What you are asked to do
Print the data that follows exactly as it stands, from its first line through the line containing "With r2SCAN meta-GGA, we", and stop there.

Data extracts
Simulation summary

Calculations on Gd3CdAlS7 (space group P63) with r2SCAN meta-GGA yield an elastic stiffness C11 of 101 GPa, an elastic stiffness C12 of 32.5 GPa, an elastic stiffness C13 of 42.9 GPa, an elastic stiffness C33 of 94.2 GPa and an elastic stiffness C44 of 37.9 GPa.
With r2SCAN+rVV10, we obtain for PdC10N2H10I2 (space group C2/m) an elastic stiffness C46 of -4.0 GPa.
With r2SCAN meta-GGA, we obtain for Ni13Ga9 (space group C2/m) an elastic stiffness C46 of 11.7 GPa.
Calculations on antiperovskite Ti3InN with r2SCAN meta-GGA yield an elastic stiffness C11 of 251 GPa, an elastic stiffness C12 of 106 GPa and an elastic stiffness C44 of 66.0 GPa.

Calculated properties

C on N's site next to a vacancy of N in BN (F-43m) (charge +2, atom: B with 1 C at 1.48 Å and 2 N at 1.49 Å, 1.5 Å from the defect) was studied in r²SCAN, where its QTAIM atomic charge of B in the ground state equals 2.04 e and its Bader charge difference Δq of B (defective minus pristine crystal) equals -0.15 e.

Simulation summary

formula & symmetry & case & functional & remark & result \\
\hline
bixbyite indium sesquioxide & - & hydrogen in an interstitial position paired with the oxygen self-interstitial, charge 0, spin 1/2, about C1 symmetry, nucleus: O with 4 In at 2.12 to 2.26 Å and 1 O at 2.42 Å, 2.42 Å from the atom with the most spin & DD-PBE0 on HSE06 geometries & this charge is never the stable one & isotropic hyperfine interaction with the oxygen-17 nucleus -29.4 MHz; ¹⁷O axial hyperfine parameter b with A∥ = a + 2b -19.2 MHz; e²qQ/h for ¹⁷O -1.14 MHz; spin density integrated over the atom's Voronoi cell 0.109 electrons \\
low-density amorphous InGaZnO4 (5.53 g/cm³) & - & Zn atom (bonded to 4 O at 1.94 to 2.02 Å), defect-free, quenched sample 4 & r²SCAN & such values missed their lab check; a learned potential made the glass & C_Q(⁶⁷Zn) 19.1 MHz; electric field gradient asymmetry parameter 0.89 \\
polar Pca2₁ phase of HfO2 with 6.25 cat.% Nd and compensating vacancies on 1.56% of O sites & - & (111) film at -2% biaxial strain, one quasi-random Hf30Nd2O63 cell & HSE06 on r2SCAN+rVV10 geometries & not checked against measurements; 4f levels left out & calculated bandgap energy (counting any defect levels) 5.27 eV \\
cubic boron monoarsenide & F-43m & nickel in an interstitial position, neutral, 1e20 defects/cm³, 300 K, relaxation-time approximation & r2SCAN + T-matrix and Boltzmann transport & this method missed its lab check; rough, as an atom is too loosely held to be harmonic & phonon frequency f_50 at 50% of the accumulated κph 4.9 THz; phonon mean free path (MFP) at which cumulative κ reaches 50% of the total 180 nm \\
TiO2 termination of the clean tetragonal SrTiO3(001) surface & - & etch step *Ti + *OH + HBr(g) → *Ti-Br + H2O(g) (HBr turning OH into H2O, with its Br going to Ti; once the site has reacted with 1 HBr), 1.21 nm² cell & r2SCAN+rVV10 & the reference surface relaxed to a lower form & r(Ti–Br) for the newly formed bond, product 2.67 angstrom \\
β-carborundum & - & boron substitutional on silicon, 3C polytype, charge 0, spin 1/2, about C3v symmetry & PBEsol on HSE06 geometries & - & total boron spin population 0.03 electrons; total carbon spin population 0.88 electrons; total silicon spin population 0.09 electrons \\
reactant complex of the gas-phase oxidative addition Mo(CH2CHCH2)Cp(CO) + CH3CH2I → Mo(CH2CHCH2)(C2H5)CpI(CO) & - & singlet & ωB97X-D3(BJ) & - & interatomic distance R(C-I) for the bond cleaved during the reaction 2.13 angstrom; C-I MBO (bond broken on reaction) 0.99; molybdenum–carbon distance for the bond that the reaction forms 3.94 angstrom; Mayer bond order of the new Mo–C bond made by the reaction 0.00; molybdenum–iodine distance for the bond that the reaction forms 2.72 angstrom; Mayer bond order of the new Mo–I bond made by the reaction 0.66 \\
NF3 on bare, buckled-dimer Si0.5Ge0.5(100) with p(2×2) periodicity & - & coverage 0.82 per nm², intact & ωB97M-V//r2SCAN+rVV10 & the same calculation in r2SCAN+rVV10 missed its lab check; one random arrangement of the alloy; at best metastable, as a reacted form is lower in r2SCAN+rVV10 & electronic adsorption energy ΔE_ads, exothermic negative -0.35 eV \\
a-Ga2O3 & - & O atom (neighbours Ga at 1.87 Å (which has 5 O), Ga at 1.89 Å (5 O), Ga at 1.93 Å (3 O); 2.9 Å from the defect) at an O vacancy (charge +1; the missing O was bonded to 3 Ga; nearest metals Ga at 1.6 Å, Ga at 2.8 Å, Ga at 2.9 Å, Ga at 3.2 Å and Ga at 3.3 Å) & HSE06 on r2SCAN geometries & not checked against measurements; a learned potential made the glass; this form is never the stable one in HSE06 & contact hyperfine parameter for O-17 -40.7 MHz; ¹⁷O hyperfine tensor eigenvalue closest to zero -29.4 MHz; intermediate-magnitude principal value of the ¹⁷O hyperfine tensor -29.6 MHz; principal ¹⁷O hyperfine coupling constant of largest magnitude -63.0 MHz \\
gas-phase dissociative electron attachment e⁻ + NiCl2(NCMe) → NiCl(NCMe)⁻ + Cl & - & NCMe: acetonitrile & B2GP-PLYP-D3(BJ)//ωB97X-D3(BJ) & not checked against measurements & Eth (thermochemical, 0 K) 1.84 eV \\
RuF adsorbed on SiF-precovered Ru(0001) with 7.9 SiF per nm² & - & 1.02 nm² cell & optB88-vdW//rev-vdW-DF2 & the same calculation in rev-vdW-DF2 missed its lab check on clean surfaces; the layer rearranges into a lower form than its reference; the search may have missed a lower arrangement of the layer & ΔEf (vs. Ru(s), HF(g), H2(g)) 0.51 eV; change in E_ads with respect to the pristine surface (positive = less strongly bound) 0.40 eV \\
gas-phase dissociation AsH2(NEt2) → AsH(NEt2) + H & - & - & r2SCAN-D4//ωB97X-D3(BJ) & not checked against measurements & bond dissociation energy at 0 K 2.69 eV \\
amorphous oxide of Ga and Zn in the atomic ratio 1:1 & - & Zn atom (neighbours O at 1.95, 1.95 and 2.05 Å; nearest metal Ga at 2.64 Å; 4.6 Å from the defect) at an O vacancy holding one H (charge 0; as H on metal; the missing O was bonded to 2 Ga and 2 Zn; nearest metals Zn at 1.9 Å, Zn at 2.0 Å, Ga at 2.4 Å, Ga at 2.4 Å and Zn at 3.1 Å) & r²SCAN & not checked against measurements; a learned potential made the glass; the isotropic part lacks core polarization; this form is never the stable one in HSE06 & a_iso(⁶⁷Zn) 190 MHz; ⁶⁷Zn hyperfine tensor eigenvalue closest to zero 181 MHz; principal value of A(⁶⁷Zn) with the second-largest magnitude 182 MHz; principal ⁶⁷Zn HFCC (largest in magnitude) 208 MHz \\
reaction Ir(acac)(CO)2(g) + 1/2 chd(g) → Ir(s) + Hacac(g) + 1/2 C6H6(g) + 2 CO(g) & - & Hacac: acetylacetone (enol), acac: acetylacetonate, chd: 1,3-cyclohexadiene & r2SCAN+rVV10//rev-vdW-DF2 & this method missed its lab check, putting depositions too far uphill & ΔEel for the reaction 1.10 eV; reaction free energy ΔG(T = 200 °C, pi = 1 bar for each gas) -0.46 eV; reaction free energy ΔG(T = 300 °C, pi = 1 bar for each gas) -0.75 eV; reaction free energy ΔG(T = 400 °C, pi = 1 bar for each gas) -1.03 eV \\
α-quartz silicon dioxide & P3221 & magnesium in an interstitial position, with the pure elements as reservoirs & rev-vdW-DF2 with HSE06 band edges & a lower state may be missing; an unsure finite-size correction; not checked against measurements & ΔHf (EF = E_VBM + Eg/2) -0.36 eV; stable charge state q at midgap EF 2 e \\
(100)-oriented orthorhombic Hf0.5Zr0.5O2 on amorphous SiO2 & - & O atom (bonded to 2 Hf at 2.11 to 2.23 Å and 2 Zr at 2.13 to 2.22 Å; 2.4 Å from the defect's centre; 5.0 Å into the orthorhombic Hf0.5Zr0.5O2 from the interface) at an O vacancy (charge -2; 5.7 Å into the orthorhombic Hf0.5Zr0.5O2 from the interface) in a stack & HSE06 & one small model of the interface; the alloy is an ordered stand-in & q_IAO(O) in the ground state -0.77 e \\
DFT results

r2SCAN+SOC gives the (100) BaZnO2 surface [Pnma, orthorhombic] (d_slab = 6.0 Å) an E_vac − E_CBM of 1.3 eV.
HSE gives the (100) surface of ZnInNO [Pca21] (5.9 Å film) an E_vac − E_CBM of 3.9 eV.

First-principles data

## CoAgCu [C2/m]
GGA-PBEsol results
DOS within ~0.2 eV of E_F: 0.798 states/eV per atom
spin polarization P close to the Fermi level: -58.71 %
G_VRH: 45.77 GPa
Hill-averaged Young's modulus: 125.2 GPa
maximum site-projected spin moment: 1.630 μ_B
Voigt-Reuss-Hill Poisson ratio ν_VRH: 0.367

## La3NZn (11-20) [R-3c, #167], 3.5 Å thick film
HSE06 results
DOS within ~0.2 eV of E_F: 0.549 states/eV per atom

## C2HfSc3Sn2 (11-20) [P3m1, #156], 5.0 Å thick film
optB88-vdW results
DOS within ~0.2 eV of E_F: 0.634 states/eV per atom

## AuNiSr3 (010) [C2/m, #12], 8.2 Å thick film
GGA-PBEsol results
DOS within ~0.2 eV of E_F: 0.757 states/eV per atom

## C3Cr2NTi2 [R-3m, #166]
GGA-PBEsol results
DOS within ~0.2 eV of E_F: 0.446 states/eV per atom
G_VRH: 189.6 GPa
Hill-averaged Young's modulus: 474.0 GPa
elastic stiffness constant C11: 573.4 GPa
elastic stiffness constant C12: 187.6 GPa
elastic stiffness constant C13: 190.8 GPa

## Cr3MoRh4 [I4/mmm, #139]
r²SCAN results
remark: not the ground state; doubtful
DOS within ~0.2 eV of E_F: 0.895 states/eV per atom
spin polarization P close to the Fermi level: 5.77 %
maximum site-projected spin moment: 2.523 μ_B

## TiNb2Ga2, (100) film, about 14 Å thick (on the ordered crystal's own axes)
SCAN+rVV10 results
remark: doubtful: the cells may be in different spin or electronic states, so their differences needn't come from the stated change
DOS within ~0.2 eV of E_F: 0.930 states/eV per atom

## BaGa2InZn (010) [Imm2, #44], 11.3 Å thick film
GGA-PBEsol results
remark: doubtful
DOS within ~0.2 eV of E_F: 0.492 states/eV per atom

| Crystal | Space group | Theory | Result |
|---|---|---|---|
| monoclinic CdMg4O6Zn | C2/m, monoclinic | WC | heat of formation -2.33 eV atom⁻¹ |
| tetragonal NbPt8Ta | P4/m, tetragonal | PET-OMAD-S (machine-learned potential) | aggregate shear-wave velocity V_S 2.123 km/s; Θ_D (elastic) 286.0 K |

Simulation summary

## orthorhombic lead indium tantalate (Pb2InTaO6) [Pmm2]
rev-vdW-DF2 results
formation energy per atom: -2.01 eV/atom

## trigonal Cd2SeTe [P3m1]
SCAN results
remark: doubtful: it includes the strain energy of another functional's geometry
formation energy per atom: -0.56 eV/atom

## hexagonal AuCuSn2 [P-6m2]
PBE results
formation energy per atom: -0.11 eV/atom

## hexagonal La2ScFeO6 [P-6m2]
PBE results
remark: not the ground state
formation energy per atom: -2.86 eV/atom

## monoclinic TaW3Ge2Si6 [Cm]
PBEsol results
formation energy per atom: -0.35 eV/atom

## rhombohedral In5SbAs4 [R3m]
LDA results
formation energy per atom: -0.18 eV/atom

## monoclinic AgPO2H2 [C2/m]
PBE+D4 results
formation energy per atom: -0.74 eV/atom

## MgPb2S2Se [P3m1]
revTPSS results
remark: doubtful: it includes the strain energy of another functional's geometry
formation energy per atom: -0.64 eV/atom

First-principles data

| crystal | symmetry | system | functional | remark | result |
|---|---|---|---|---|---|
| 4H-SiC | - | H<sub>i</sub>–P<sub>Si</sub> center, at the h site of Si, total magnetic moment 0 μ_B for q = +2 and 1 μ_B for q = +1, metastable configuration for q = +2 | HISS | one charge is never the lowest (negative U); the pair isn't bound at some charges; one vibration describes it poorly; such barriers missed their lab check, and real ones can be far lower | hole capture barrier E<sub>b</sub> (classical, CCD, initial charge state q = +1) 0.35 eV |
| hexagonal GaN | - | P<sub>N</sub>, total spin moment of 1 μB in the +1 charge state and 0 μB in the 0 charge state | r2SCAN meta-GGA | one charge would lose its carrier to a band; depends on the cell's size; such barriers missed their lab check, and real ones can be far lower | hole capture barrier E<sub>b</sub> (classical, CCD, initial charge state q = 0) 0.10 eV; Marcus barrier height for hole trapping at the defect with charge 0 0.10 eV |
| alpha-quartz SiO<sub>2</sub> | - | Ir<sub>i</sub>, M<sub>tot</sub> = 0 μ_B at q = -1, M<sub>tot</sub> = 1 μ_B at q = -2, metastable state at q = -2 | DD-r2SCAN | one vibration describes it poorly; the carrier changes its orbital on the way; such barriers missed their lab check, and real ones can be far lower | electron capture barrier E<sub>b</sub> (classical, CCD, initial charge state q = -1) 0.70 eV |
| cubic GaAs | - | vanadium on the Ga site, total spin moment of 2 μB in the 0 charge state and 3 μB in the -1 charge state | HSE06 hybrid DFT | from an extrapolated curve; such barriers missed their lab check, and real ones can be far lower | electron capture barrier E<sub>b</sub> (classical, CCD, initial charge state q = 0) 0.00 eV |
| zinc-blende ZnS | - | Sn<sub>Zn</sub>, total spin moment of 0 μB in the +2 charge state and 1 μB in the +1 charge state | HISS | from an extrapolated curve; such barriers missed their lab check, and real ones can be far lower | electron capture barrier E<sub>b</sub> (classical, CCD, initial charge state q = +2) 0.44 eV |
| β-Si<sub>3</sub>N<sub>4</sub> | - | As<sub>N</sub>, on N bonded to 3 Si at 1.74 Å on average, magnetization 1 μB per cell at charge +1 and 0 μB per cell at charge 0, not the lowest-energy form at charge +1 | r2SCAN meta-GGA | one charge is never the lowest (negative U); from an extrapolated curve; such barriers missed their lab check, and real ones can be far lower | hole capture barrier E<sub>b</sub> (classical, CCD, initial charge state q = 0) 0.11 eV; Marcus barrier height for hole trapping at the defect with charge 0 0.13 eV |
| m-ZrO<sub>2</sub> | - | S<sub>O</sub>, 3-coordinate O site, mean O–Zr bond length 2.09 Å, spin-only moments 1 μB (charge +1) and 0 μB (charge 0) | HISS | it has rearranged away from the named sites; one charge is never the lowest (negative U); the host also self-traps holes; from an extrapolated curve; such barriers missed their lab check, and real ones can be far lower | hole capture barrier E<sub>b</sub> (classical, CCD, initial charge state q = 0) 0.41 eV |
| InGaZnO<sub>4</sub> | P2/m | V<sub>Zn</sub>–V<sub>O</sub> center, ordered-cation cell, O site, neighbours 2 Ga + 2 Zn, d<sub>avg</sub> = 1.99 Å, M = 0 μB (q = +2), M = 1 μB (q = +1), metastable at q = +1 | DD-r2SCAN | one charge is never the lowest (negative U); such barriers missed their lab check, and real ones can be far lower | hole capture barrier E<sub>b</sub> (classical, CCD, initial charge state q = +1) 0.79 eV |
| diamond cubic Si | Fd-3m | H<sub>i</sub>–Au<sub>Si</sub> center, total spin moment of 1 μB in the -1 charge state and 0 μB in the -2 charge state | HISS | such barriers missed their lab check, and real ones can be far lower | electron capture barrier E<sub>b</sub> (classical, CCD, initial charge state q = -1) 0.00 eV; non-radiative electron-capture barrier by Marcus theory, starting from charge state -1 0.00 eV; Marcus barrier height for hole trapping at the defect with charge -2 1.71 eV |
| baddeleyite-type HfO<sub>2</sub> | - | H<sub>i</sub>–Sr<sub>Hf</sub> center, M<sub>tot</sub> = 1 μ_B at q = +2, M<sub>tot</sub> = 0 μ_B at q = +1, metastable state at q = +1 | HISS | the host also self-traps holes; from an extrapolated curve; such barriers missed their lab check, and real ones can be far lower | hole capture barrier E<sub>b</sub> (classical, CCD, initial charge state q = +1) 0.05 eV; Marcus barrier height for hole trapping at the defect with charge +1 0.05 eV |
| hexagonal La<sub>2</sub>O<sub>3</sub> | - | Zn<sub>La</sub>, total spin moment of 0 μB in the -1 charge state and 1 μB in the -2 charge state | r2SCAN meta-GGA | one charge is never the lowest (negative U); one vibration describes it poorly; the host also self-traps holes; such barriers missed their lab check, and real ones can be far lower | hole capture barrier E<sub>b</sub> (classical, CCD, initial charge state q = -2) 2.19 eV |
| monoclinic Ga<sub>2</sub>O<sub>3</sub> | - | Cr<sub>Ga</sub>, on Ga bonded to 6 O at 2.00 Å on average, magnetization 1 μB per cell at charge +2 and 2 μB per cell at charge +1, not the lowest-energy form at charge +2 | DD-r2SCAN | may be a broken-symmetry spin state; the carrier changes its orbital on the way; the host also self-traps holes; from an extrapolated curve; such barriers missed their lab check, and real ones can be far lower | hole capture barrier E<sub>b</sub> (classical, CCD, initial charge state q = +1) 0.04 eV |
| zinc-blende InP | F-43m | Au on In's site, net spin 1 μB at charge -1 and 0 μB at charge -2 | HSE06 hybrid DFT | such barriers missed their lab check, and real ones can be far lower | electron capture barrier E<sub>b</sub> (classical, CCD, initial charge state q = -1) 0.24 eV; non-radiative electron-capture barrier by Marcus theory, starting from charge state -1 0.24 eV; Marcus barrier height for hole trapping at the defect with charge -2 0.85 eV |
| zinc-blende Si<sub>0.5</sub>Ge<sub>0.5</sub> | - | Mn<sub>i</sub>, ordered-alloy cell, N↑ − N↓ equivalent to 4 μB with defect charge +1 and 3 μB with defect charge 0 | DD-r2SCAN | the spin is unsure; from an extrapolated curve; such barriers missed their lab check, and real ones can be far lower | electron capture barrier E<sub>b</sub> (classical, CCD, initial charge state q = +1) 0.11 eV; hole capture barrier E<sub>b</sub> (classical, CCD, initial charge state q = 0) 2.25 eV |
| α-Ge | - | V<sub>Ge</sub>–Sb<sub>Ge</sub> center, total spin moment of 1 μB in the 0 charge state and 2 μB in the -1 charge state | HSE06 hybrid DFT | the spin is unsure; depends on the cell's size; from an extrapolated curve; such barriers missed their lab check, and real ones can be far lower | electron capture barrier E<sub>b</sub> (classical, CCD, initial charge state q = 0) 1.03 eV |
| 2H-AlN | - | V<sub>N</sub>, total spin moment of 0 μB in the -1 charge state and 1 μB in the -2 charge state | DD-r2SCAN | the spin is unsure; a lower electronic state was found; the carrier changes its orbital on the way; a real capture probably passes through an excited state; from an extrapolated curve; such barriers missed their lab check, and real ones can be far lower | electron capture barrier E<sub>b</sub> (classical, CCD, initial charge state q = -1) 0.05 eV |
| α-Al<sub>2</sub>O<sub>3</sub> | R-3c | P<sub>O</sub>, total spin moment of 0 μB in the +1 charge state and 1 μB in the 0 charge state | r2SCAN meta-GGA | a lower electronic state was found; from an extrapolated curve; such barriers missed their lab check, and real ones can be far lower | electron capture barrier E<sub>b</sub> (classical, CCD, initial charge state q = +1) 0.27 eV |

PBE gives trigonal Cd2HgSe2S (space group P3m1) a mixing enthalpy with respect to P3m1 Cd2HgS3 and P3m1 Cd2HgSe3 of -1.175 meV atom⁻¹.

Response
Simulation summary

Calculations on Gd3CdAlS7 (space group P63) with r2SCAN meta-GGA yield an elastic stiffness C11 of 101 GPa, an elastic stiffness C12 of 32.5 GPa, an elastic stiffness C13 of 42.9 GPa, an elastic stiffness C33 of 94.2 GPa and an elastic stiffness C44 of 37.9 GPa.
With r2SCAN+rVV10, we obtain for PdC10N2H10I2 (space group C2/m) an elastic stiffness C46 of -4.0 GPa.
With r2SCAN meta-GGA, we obtain for Ni13Ga9 (space group C2/m) an elastic stiffness C46 of 11.7 GPa.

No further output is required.